- What is expected
Counting only lines below that hold "calculated", give the total alone.

BEGIN

Computed values

When cubic Rb₂NaIrH₆ (rubidium sodium iridium hydride) (space group Fm3̄m, #225) is calculated with DFT-r2SCAN, the energy separation between the two highest valence bands is 0.00 eV.
We ran DFT-r2SCAN on monoclinic cesium neodymium tetraphosphate (space group P2₁/c, #14) and found that its energy separation between the two highest valence bands is 0.00 eV.
We ran r2SCAN+rVV10 on monoclinic C₁₃H₁₄O₅ (space group P2₁, #4) and found that its energy separation between the two highest valence bands is 0.00 eV.
When monoclinic Mg₂Zn₂As₃ (magnesium zinc arsenide) (space group C2/m, #12) is calculated with DFT-r2SCAN, the energy separation between the two highest valence bands is 0.25 eV.
When AcZnPa2N5 (space group I4/mcm) is calculated with DFT-r2SCAN, the energy separation between the two highest valence bands is 0.00 eV.
When K2(H2O2)(C2O4) (space group C2/c) is calculated with DFT-r2SCAN, the energy separation between the two highest valence bands is 0.00 eV.
When AsPSe3 (space group Ima2) is calculated with r2SCAN+rVV10, the energy separation between the two highest valence bands is 0.24 eV.
We ran r2SCAN+rVV10 on KPb2AcCl8 (space group Pmmm) and found that its energy separation between the two highest valence bands is 0.16 eV.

END

- Exercise solution
5